• _Your assignment_:
Your answer should be every line of the records that contains the word "relaxed", copied as it stands.

┄┄┄┄┄┄┄┄┄┄┄┄┄┄┄┄┄┄┄┄

Br -2.247 6.388 -0.654

One interstitial Th atom (Br36Ca6Th7, charge +4), relaxed in r2SCAN+rVV10:
49
Lattice="-9.079 4.2112 0 9.079 8.4224 0 0 4.2112 -12.1316" pbc="T T T"
Br 2.285 6.267 -11.586
Br 2.22 10.622 -11.602
Br 2.446 14.67 -11.276
Br -0.49 8.402 -10.657
Br 8.411 12.322 -10.614
Br -0.634 12.931 -10.578
Br -3.909 8.422 -10.508
Br 5.069 8.515 -10.495
Br 5.074 12.499 -10.428
Th -2.133 6.196 -9.665
Th -2.101 10.63 -9.684
Ca -7.069 8.349 -9.548
Ca 2.24 8.509 -9.491
Ca 2.147 12.627 -9.356
Th 6.712 10.514 -8.868
Br 0.52 6.275 -8.193
Br 0.501 10.541 -8.162
Br -5.166 10.435 -8.005
Br -5.143 6.373 -7.934
Br 3.912 10.496 -7.826
Br 0.437 14.741 -7.782
Br -1.958 8.398 -7.321
Br -2.292 4.472 -7.215
Br -2.317 12.34 -7.236
Th -4.533 8.428 -6.114
Br 2.305 8.149 -4.999
Br 2.344 12.912 -5
Br 1.971 4.242 -4.903
Br -0.405 10.529 -4.449
Br 5.19 10.54 -4.399
Br -3.896 10.475 -4.3
Br -3.92 6.412 -4.212
Br -0.473 2.083 -4.076
Br -0.523 6.356 -4.028
Th 2.388 10.537 -3.353
Ca 6.957 8.434 -2.87
Ca -2.221 4.108 -2.749
Ca -2.006 8.504 -2.681
Th -6.938 6.215 -2.563
Th 2.124 6.435 -2.549
Br 4.015 8.537 -1.8
Br -5.043 4.114 -1.734
Br -5.154 8.439 -1.716
Br 0.66 12.35 -1.653
Br 0.503 4.206 -1.574
Br 0.676 8.744 -1.611
Br -2.417 10.603 -0.951
Br -2.225 2.01 -0.625
Br -2.253 6.367 -0.644

Br in place of one Ca atom (Br37Ca5Th6, charge +1), loosely relaxed in r2SCAN+rVV10:
48
Lattice="-9.079 4.2112 0 9.079 8.4224 0 0 4.2112 -12.1316" pbc="T T T"
Br 2.232 14.596 -11.67
Br 2.294 6.398 -11.637
Br 2.369 10.573 -11.322
Br -0.357 8.445 -10.708
Br -4.031 12.517 -10.597
Br 5.003 12.894 -10.604
Br -0.623 12.793 -10.544
Br -0.457 3.947 -10.37
Br -3.965 8.349 -10.375
Th -1.993 6.297 -9.605
Th -2.121 10.435 -9.597
Th 6.478 10.636 -9.573
Ca 2.157 12.676 -9.5
Ca 2.328 8.479 -9.448
Br -6.881 8.301 -8.194
Br 0.764 6.352 -8.076
Br 0.455 10.592 -8.041
Br 3.98 10.605 -7.991
Br -5.556 6.262 -7.791
Br -4.503 10.84 -7.676
Br -2.085 8.268 -7.458
Br -2.495 4.495 -7.432
Br -0.582 14.227 -7.381
Br -2.531 12.508 -7.281
Br 2.298 8.576 -5.03
Br 2.305 3.965 -4.87
Br 2.296 12.649 -4.7
Br -0.533 6.304 -4.409
Br 5.151 6.299 -4.282
Br -0.508 10.535 -4.084
Br 5.13 10.51 -4.102
Br -3.984 6.293 -4.024
Br -0.47 2.096 -3.919
Th 2.278 6.302 -3.247
Ca -2.23 4.211 -2.819
Ca -2.249 8.409 -2.848
Ca 6.833 8.413 -2.759
Th 2.278 10.512 -2.675
Th -6.767 6.323 -2.528
Br 3.987 4.412 -1.673
Br 0.608 4.457 -1.683
Br 0.569 8.22 -1.716
Br 3.958 8.257 -1.729
Br -5.021 4.139 -1.499
Br 0.561 12.577 -1.488
Br -2.132 2.098 -0.588
Br -2.28 6.297 -0.606
Br -2.345 10.56 -0.603

Br in place of one Ca atom (Br37Ca5Th6, charge -1), relaxed in r2SCAN+rVV10:
48
Lattice="-9.079 4.2112 0 9.079 8.4224 0 0 4.2112 -12.1316" pbc="T T T"
Br 2.274 6.439 -11.715
Br 2.244 14.587 -11.724
Br 2.258 10.536 -11.32
Br -4.016 12.579 -10.59
Br -0.549 12.703 -10.58
Br -0.598 8.264 -10.547
Br 5.139 12.816 -10.535
Br -0.591 4.337 -10.348
Br -3.918 8.198 -10.343
Th -2.226 10.474 -9.502
Th 6.727 10.565 -9.506
Ca 2.133 8.429 -9.432
Ca 2.422 12.62 -9.432
Th -2.237 6.294 -8.82
Br -6.758 8.359 -8.369
Br -5.289 10.523 -8.138
Br 4.045 10.512 -8.054
Br 0.501 10.568 -8.067
Br 0.882 14.699 -8.054
Br 0.319 6.723 -7.636
Br -4.675 5.871 -7.462
Br -2.264 12.636 -7.411
Br -1.991 3.794 -7.152
Br -2.426 8.77 -7.159
Br 2.241 4.005 -4.95
Br 2.199 8.607 -5.035
Br 2.246 12.636 -4.715
Br 5.044 6.33 -4.421
Br -0.667 6.312 -4.314
Br 5.002 10.521 -4.171
Br -0.509 2.091 -4.139
Br -0.563 10.518 -4.081
Br -4.07 6.338 -3.96
Th 2.229 6.322 -3.281
Ca 6.777 8.454 -2.886
Ca -2.304 4.162 -2.838
Ca -2.312 8.435 -2.787
Th -6.847 6.331 -2.574
Th 2.256 10.507 -2.634
Br 0.543 4.423 -1.7
Br 3.924 4.474 -1.702
Br 0.545 8.212 -1.72
Br 3.94 8.208 -1.728
Br -5.09 4.177 -1.509
Br 0.498 12.612 -1.523
Br -2.284 2.079 -0.896
Br -2.27 10.565 -0.667
Br -2.323 6.286 -0.622

Br in place of one Ca atom (Br37Ca5Th6, charge -3), loosely relaxed in r2SCAN+rVV10:
48
Lattice="-9.079 4.2112 0 9.079 8.4224 0 0 4.2112 -12.1316" pbc="T T T"
Br 2.31 6.559 -11.868
Br 2.237 14.482 -11.893
Br 2.276 10.566 -11.16
Br -0.547 8.426 -10.464
Br 5.174 8.493 -10.509
Br -0.611 12.618 -10.498
Br 5.103 12.655 -10.437
Br -0.702 4.209 -10.326
Br -3.815 8.374 -10.333
Br -6.793 8.323 -9.332
Ca 2.246 8.354 -9.34
Ca 2.318 12.772 -9.286
Th -2.315 10.532 -9.119
Th 6.872 10.525 -9.058
Th -2.253 6.308 -8.98
Br 0.497 10.548 -7.888
Br 4.048 10.542 -7.868
Br -4.976 10.763 -7.947
Br 0.387 6.538 -7.806
Br 0.413 14.459 -7.817
Br -4.824 6.073 -7.684
Br -2.11 4.078 -6.951
Br -2.362 8.553 -6.994
Br -2.292 12.611 -7.015
Br 2.252 4.033 -5.135
Br 2.262 8.601 -5.102
Br 2.271 12.634 -4.721
Br -0.629 6.312 -4.457
Br 5.112 6.334 -4.481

┄┄┄┄┄┄┄┄┄┄┄┄┄┄┄┄┄┄┄┄

• _Exercise result_:
One interstitial Th atom (Br36Ca6Th7, charge +4), relaxed in r2SCAN+rVV10:
Br in place of one Ca atom (Br37Ca5Th6, charge +1), loosely relaxed in r2SCAN+rVV10:
Br in place of one Ca atom (Br37Ca5Th6, charge -1), relaxed in r2SCAN+rVV10:
Br in place of one Ca atom (Br37Ca5Th6, charge -3), loosely relaxed in r2SCAN+rVV10:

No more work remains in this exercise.